• _Problem description_
Examine the records and identify each line that includes the string "next". Copy those lines.

• _Listed entries_
Machine-learning estimates, not calculations

zinc-blende InP, C_In-Ga_P pair; estimated HSE06; charge-neutral pair binding energy 2.03 eV
α-GaN, Ge on the Ga site paired with P replacing a Ga atom; estimated HSE06; binding energy (positive if they attract) (Ge_Ga(+1) + P_Ga(0) → Ge_Ga–P_Ga(+1)) 0.27 eV
α-quartz SiO2, first-neighbour pair formed by the Zr-on-Si substitution and substitutional Fe on the Si site; surrogate HSE06; binding energy with the Fermi level at the conduction band's bottom -0.3 eV
bixbyite In2O3, Co_i defect and one K atom in an interstitial position on neighbouring sites; ML-predicted HSE06; neutral complex dissociation energy -0.25 eV
beta-Ga2O3, Ca_Ga substitutional defect as a nearest neighbour of an extra N atom between lattice sites; ML-estimated HSE06; stabilization energy of the pair in Ca_Ga(-1) + N_i(+2) → Ca_Ga–N_i(+1) 1.13 eV
4H-SiC, first-neighbour pair formed by the N_C substitutional defect and Te occupying one Si site; surrogate HSE06; binding energy at E_F = the valence band's top -1.49 eV
bulk hexagonal BN, F on N's site next to a vacancy of N; ML-predicted HSE06; binding energy of the complex formed via F_N(+1) + v_N(+1) → F_N–v_N(+2) -0.28 eV
InGaZnO4 in P2/m, complex of a vacancy on the Zn sublattice and substitutional La on the Ga site at nearest-neighbour separation, an ordered alloy; ML-HSE06; neutral binding energy 0.99 eV
litharge-type SnO, Fe_Sn substitutional defect paired with Fe at a site normally held by Sn at nearest-neighbour distance; surrogate HSE06; binding energy, neutral complex from neutral partners 0.24 eV
θ-Al2O3, Si on Al's site next to interstitial Mn; ML-predicted HSE06; complex binding energy, Si_Al(+1) + Mn_i(+1) → Si_Al–Mn_i(+2) -0.39 eV
wurtzite AlN, 1NN complex of a single Al vacancy with Na at an interstitial site; ML-estimated HSE06; pair binding energy for a Fermi level at mid-gap 3.65 eV
monoclinic ZrO2, single Mg atom replacing Zr paired with a vacancy on the Zr sublattice at nearest-neighbour distance; surrogate HSE06; fixed-charge binding energy for Mg_Zr(-2) + v_Zr(-4) → Mg_Zr–v_Zr(-6) -1.08 eV
β-Si3N4 in P63/m, calcium substituting for silicon paired with an O_i interstitial; estimated HSE06; complex binding energy with E_F at the conduction band's bottom -1.07 eV
monoclinic HfO2 in P21/c, first-neighbour pair formed by B at a site normally held by Hf and the B_Hf substitutional defect; ML-HSE06; binding energy (positive if they attract) (B_Hf(-1) + B_Hf(-1) → B_Hf–B_Hf(-2)) 0.46 eV
anatase TiO2, C_i-C_i pair; surrogate HSE06; binding energy of the pair in charge state 0 2.18 eV
zinc-blende CdTe, substitutional C on the Cd sublattice paired with Si replacing a Cd atom; ML-HSE06; neutral binding energy 0.61 eV
diamond-cubic Ge, Ga on Ge's site next to Pd on Ge's site; ML-estimated HSE06; energy released by the reaction Ga_Ge(-1) + Pd_Ge(+1) → Ga_Ge–Pd_Ge(0) 0.52 eV
In0.5Ga0.5As, with In and Ga in alternate (001) planes (the real alloy is mostly random), Ge on Ga's site next to S on As's site; ML-predicted HSE06; binding energy of the complex formed via Ge_Ga(+1) + S_As(+1) → Ge_Ga–S_As(+2) -0.53 eV
diamond, O at a C site paired with a N interstitial; surrogate HSE06; neutral-state association energy 4.41 eV
diamond cubic Si in Fd-3m, Li interstitial next to a Li atom at an interstitial site; ML-estimated HSE06; charge-conserving binding energy for Li_i(+1) + Li_i(+1) + 2 e⁻ → Li_i–Li_i(0) -0.03 eV
SiGe, ordered as zinc blende (the real alloy is random), extra O atom between lattice sites directly beside a single Be atom replacing Ge; ML-predicted HSE06; fixed-charge binding energy for Be_Ge(-2) + O_i(0) → Be_Ge–O_i(-2) 0.5 eV
zinc-blende ZnSe, one Ag atom in place of a host Zn atom and a single O atom replacing Se on neighbouring sites; ML-predicted HSE06; equilibrium binding energy at the valence band's top 0.39 eV
zincite (ZnO), Sn_Zn-C_i complex; ML-predicted HSE06; binding energy (positive if they attract) (Fermi level at the valence band's top) -1.95 eV
α-quartz GeO2, complex of an Al_Ge substitution and a nickel atom at an interstitial site; ML-estimated HSE06; energy gain upon Al_Ge(-1) + Ni_i(+1) → Al_Ge–Ni_i(0) 1.17 eV
2H-WSe2, substitutional Ti on the W sublattice paired with interstitial H; ML-predicted HSE06; Fermi-level-dependent binding energy at the valence band's top 0.47 eV
cubic Sc2O3 in Ia-3, nearest-neighbour configuration of C occupying one Sc site and an extra H atom between lattice sites; estimated HSE06; binding energy (attraction positive) for C_Sc(-1) + H_i(-1) → C_Sc–H_i(-2) 2.09 eV
zinc-blende GaAs in F-43m, one Fe atom in an interstitial position and Si at a site normally held by Ga on neighbouring sites; estimated HSE06; binding energy with pair and constituents neutral 0.08 eV
zinc-blende GaSb in F-43m, substitutional La on the Ga sublattice paired with Li substituting for Ga; ML-HSE06; binding energy, neutral complex from neutral partners 0.24 eV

• _Result_
bulk hexagonal BN, F on N's site next to a vacancy of N; ML-predicted HSE06; binding energy of the complex formed via F_N(+1) + v_N(+1) → F_N–v_N(+2) -0.28 eV
θ-Al2O3, Si on Al's site next to interstitial Mn; ML-predicted HSE06; complex binding energy, Si_Al(+1) + Mn_i(+1) → Si_Al–Mn_i(+2) -0.39 eV
diamond-cubic Ge, Ga on Ge's site next to Pd on Ge's site; ML-estimated HSE06; energy released by the reaction Ga_Ge(-1) + Pd_Ge(+1) → Ga_Ge–Pd_Ge(0) 0.52 eV
In0.5Ga0.5As, with In and Ga in alternate (001) planes (the real alloy is mostly random), Ge on Ga's site next to S on As's site; ML-predicted HSE06; binding energy of the complex formed via Ge_Ga(+1) + S_As(+1) → Ge_Ga–S_As(+2) -0.53 eV
diamond cubic Si in Fd-3m, Li interstitial next to a Li atom at an interstitial site; ML-estimated HSE06; charge-conserving binding energy for Li_i(+1) + Li_i(+1) + 2 e⁻ → Li_i–Li_i(0) -0.03 eV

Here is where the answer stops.